**What is being asked**
Set down, exactly and in full, the line holding "polarisation = 12.55 eV" and all the lines after it until the listing ends, and nothing else.

###

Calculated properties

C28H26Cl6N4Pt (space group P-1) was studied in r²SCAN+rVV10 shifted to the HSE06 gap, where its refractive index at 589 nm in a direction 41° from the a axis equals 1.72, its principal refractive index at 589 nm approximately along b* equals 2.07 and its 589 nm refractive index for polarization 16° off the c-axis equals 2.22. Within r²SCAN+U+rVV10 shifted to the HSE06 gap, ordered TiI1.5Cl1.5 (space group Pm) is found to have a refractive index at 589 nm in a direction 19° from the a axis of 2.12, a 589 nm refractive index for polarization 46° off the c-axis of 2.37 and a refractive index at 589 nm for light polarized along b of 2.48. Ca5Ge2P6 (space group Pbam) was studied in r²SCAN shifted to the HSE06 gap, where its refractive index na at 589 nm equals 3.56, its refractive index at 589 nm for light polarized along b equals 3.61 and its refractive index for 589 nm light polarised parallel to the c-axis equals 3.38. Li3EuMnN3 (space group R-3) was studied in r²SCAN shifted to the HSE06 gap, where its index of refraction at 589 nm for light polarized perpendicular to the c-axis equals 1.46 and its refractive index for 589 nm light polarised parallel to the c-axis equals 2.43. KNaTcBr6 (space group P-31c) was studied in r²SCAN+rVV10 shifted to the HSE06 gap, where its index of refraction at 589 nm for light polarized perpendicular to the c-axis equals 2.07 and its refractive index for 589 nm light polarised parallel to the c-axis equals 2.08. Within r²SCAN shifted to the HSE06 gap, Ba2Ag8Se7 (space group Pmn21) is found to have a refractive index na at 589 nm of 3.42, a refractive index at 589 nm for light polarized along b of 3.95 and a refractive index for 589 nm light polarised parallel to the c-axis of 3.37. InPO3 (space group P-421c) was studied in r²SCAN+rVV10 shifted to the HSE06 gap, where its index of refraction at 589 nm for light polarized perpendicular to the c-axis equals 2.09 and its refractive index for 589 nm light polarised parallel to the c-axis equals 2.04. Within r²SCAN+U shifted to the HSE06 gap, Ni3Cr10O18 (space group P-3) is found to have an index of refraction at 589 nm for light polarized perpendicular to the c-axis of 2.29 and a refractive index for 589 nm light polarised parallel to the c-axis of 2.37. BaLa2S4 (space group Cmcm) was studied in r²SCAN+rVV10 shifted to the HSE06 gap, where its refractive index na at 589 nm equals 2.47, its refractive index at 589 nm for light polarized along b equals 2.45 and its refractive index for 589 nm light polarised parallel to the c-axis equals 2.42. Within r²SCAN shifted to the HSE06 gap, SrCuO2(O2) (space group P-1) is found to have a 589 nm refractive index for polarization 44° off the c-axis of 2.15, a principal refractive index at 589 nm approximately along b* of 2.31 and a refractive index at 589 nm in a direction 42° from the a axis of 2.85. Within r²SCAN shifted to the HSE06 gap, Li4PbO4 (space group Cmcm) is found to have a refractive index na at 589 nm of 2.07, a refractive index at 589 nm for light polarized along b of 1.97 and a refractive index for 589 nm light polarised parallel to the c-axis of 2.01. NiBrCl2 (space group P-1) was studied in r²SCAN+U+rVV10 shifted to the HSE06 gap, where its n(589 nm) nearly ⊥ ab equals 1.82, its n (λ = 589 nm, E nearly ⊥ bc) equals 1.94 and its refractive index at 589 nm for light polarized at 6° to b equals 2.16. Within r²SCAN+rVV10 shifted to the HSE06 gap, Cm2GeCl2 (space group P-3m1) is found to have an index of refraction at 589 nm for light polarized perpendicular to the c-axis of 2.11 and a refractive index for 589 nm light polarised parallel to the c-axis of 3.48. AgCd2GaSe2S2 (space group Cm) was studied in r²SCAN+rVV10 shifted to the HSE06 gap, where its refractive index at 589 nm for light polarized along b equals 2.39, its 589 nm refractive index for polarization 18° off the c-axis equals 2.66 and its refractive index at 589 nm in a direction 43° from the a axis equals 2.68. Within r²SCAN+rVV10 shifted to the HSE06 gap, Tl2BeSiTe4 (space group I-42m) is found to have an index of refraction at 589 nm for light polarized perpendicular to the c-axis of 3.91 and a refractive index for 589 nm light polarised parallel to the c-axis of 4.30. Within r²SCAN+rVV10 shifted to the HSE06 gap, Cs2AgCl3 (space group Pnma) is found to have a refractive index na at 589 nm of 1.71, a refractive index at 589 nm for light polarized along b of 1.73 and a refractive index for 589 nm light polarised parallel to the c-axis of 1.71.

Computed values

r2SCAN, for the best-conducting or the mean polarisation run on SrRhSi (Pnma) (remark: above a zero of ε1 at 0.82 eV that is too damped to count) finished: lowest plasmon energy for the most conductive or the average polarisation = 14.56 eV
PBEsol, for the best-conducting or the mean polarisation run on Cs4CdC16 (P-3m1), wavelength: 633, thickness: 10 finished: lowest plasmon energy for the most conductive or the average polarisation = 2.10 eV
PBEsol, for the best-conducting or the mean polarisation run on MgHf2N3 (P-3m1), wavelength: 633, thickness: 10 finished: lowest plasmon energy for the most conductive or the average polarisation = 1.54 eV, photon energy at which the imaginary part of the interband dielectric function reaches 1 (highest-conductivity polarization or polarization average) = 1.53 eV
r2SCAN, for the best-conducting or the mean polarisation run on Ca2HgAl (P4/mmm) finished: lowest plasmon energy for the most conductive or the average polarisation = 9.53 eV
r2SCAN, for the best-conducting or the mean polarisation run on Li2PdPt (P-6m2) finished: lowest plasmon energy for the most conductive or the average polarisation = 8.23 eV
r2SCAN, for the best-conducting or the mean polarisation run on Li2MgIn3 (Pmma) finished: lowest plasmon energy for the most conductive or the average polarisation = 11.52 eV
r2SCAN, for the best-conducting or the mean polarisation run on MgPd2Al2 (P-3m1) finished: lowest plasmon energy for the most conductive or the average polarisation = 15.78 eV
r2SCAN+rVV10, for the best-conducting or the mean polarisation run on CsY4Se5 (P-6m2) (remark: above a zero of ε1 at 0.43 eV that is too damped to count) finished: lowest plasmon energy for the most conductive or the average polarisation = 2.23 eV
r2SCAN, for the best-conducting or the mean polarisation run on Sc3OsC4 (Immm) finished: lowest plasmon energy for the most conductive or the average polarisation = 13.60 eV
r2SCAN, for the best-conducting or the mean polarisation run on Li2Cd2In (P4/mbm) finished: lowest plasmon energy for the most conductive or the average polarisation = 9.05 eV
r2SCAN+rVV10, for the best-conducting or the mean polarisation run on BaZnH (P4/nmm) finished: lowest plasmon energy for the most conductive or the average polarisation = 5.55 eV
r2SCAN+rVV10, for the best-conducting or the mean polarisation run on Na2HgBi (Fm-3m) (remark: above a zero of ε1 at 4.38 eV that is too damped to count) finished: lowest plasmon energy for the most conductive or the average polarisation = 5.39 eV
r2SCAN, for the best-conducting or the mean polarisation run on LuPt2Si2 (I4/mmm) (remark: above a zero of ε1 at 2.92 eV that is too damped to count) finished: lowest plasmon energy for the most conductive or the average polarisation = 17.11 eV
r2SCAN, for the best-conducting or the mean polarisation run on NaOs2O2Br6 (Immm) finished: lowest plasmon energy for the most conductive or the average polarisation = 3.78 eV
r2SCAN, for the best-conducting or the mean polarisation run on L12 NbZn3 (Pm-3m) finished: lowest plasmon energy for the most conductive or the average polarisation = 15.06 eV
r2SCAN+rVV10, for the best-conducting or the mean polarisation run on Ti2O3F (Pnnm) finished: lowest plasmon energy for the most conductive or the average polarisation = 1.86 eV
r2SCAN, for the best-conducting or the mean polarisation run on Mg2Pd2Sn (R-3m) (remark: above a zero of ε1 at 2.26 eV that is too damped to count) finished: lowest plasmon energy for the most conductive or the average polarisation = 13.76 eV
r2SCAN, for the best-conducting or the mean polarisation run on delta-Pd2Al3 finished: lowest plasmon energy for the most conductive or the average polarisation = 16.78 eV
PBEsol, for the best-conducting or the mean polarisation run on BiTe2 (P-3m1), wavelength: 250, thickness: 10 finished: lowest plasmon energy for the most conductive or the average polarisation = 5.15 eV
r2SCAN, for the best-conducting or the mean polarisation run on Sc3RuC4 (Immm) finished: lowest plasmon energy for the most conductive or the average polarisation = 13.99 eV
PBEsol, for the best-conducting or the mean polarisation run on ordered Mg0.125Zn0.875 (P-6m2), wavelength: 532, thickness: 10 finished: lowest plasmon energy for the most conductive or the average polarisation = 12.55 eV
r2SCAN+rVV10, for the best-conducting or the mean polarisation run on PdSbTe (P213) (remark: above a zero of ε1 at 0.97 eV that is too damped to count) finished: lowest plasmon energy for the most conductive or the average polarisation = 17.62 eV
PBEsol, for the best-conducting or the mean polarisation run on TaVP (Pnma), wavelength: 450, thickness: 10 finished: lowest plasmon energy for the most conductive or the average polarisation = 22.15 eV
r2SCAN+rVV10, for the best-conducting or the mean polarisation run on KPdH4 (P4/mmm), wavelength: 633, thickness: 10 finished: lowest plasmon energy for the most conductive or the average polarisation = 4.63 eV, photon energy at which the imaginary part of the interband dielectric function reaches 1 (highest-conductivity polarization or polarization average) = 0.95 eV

###

**Solution for this problem**
PBEsol, for the best-conducting or the mean polarisation run on ordered Mg0.125Zn0.875 (P-6m2), wavelength: 532, thickness: 10 finished: lowest plasmon energy for the most conductive or the average polarisation = 12.55 eV
r2SCAN+rVV10, for the best-conducting or the mean polarisation run on PdSbTe (P213) (remark: above a zero of ε1 at 0.97 eV that is too damped to count) finished: lowest plasmon energy for the most conductive or the average polarisation = 17.62 eV
PBEsol, for the best-conducting or the mean polarisation run on TaVP (Pnma), wavelength: 450, thickness: 10 finished: lowest plasmon energy for the most conductive or the average polarisation = 22.15 eV
r2SCAN+rVV10, for the best-conducting or the mean polarisation run on KPdH4 (P4/mmm), wavelength: 633, thickness: 10 finished: lowest plasmon energy for the most conductive or the average polarisation = 4.63 eV, photon energy at which the imaginary part of the interband dielectric function reaches 1 (highest-conductivity polarization or polarization average) = 0.95 eV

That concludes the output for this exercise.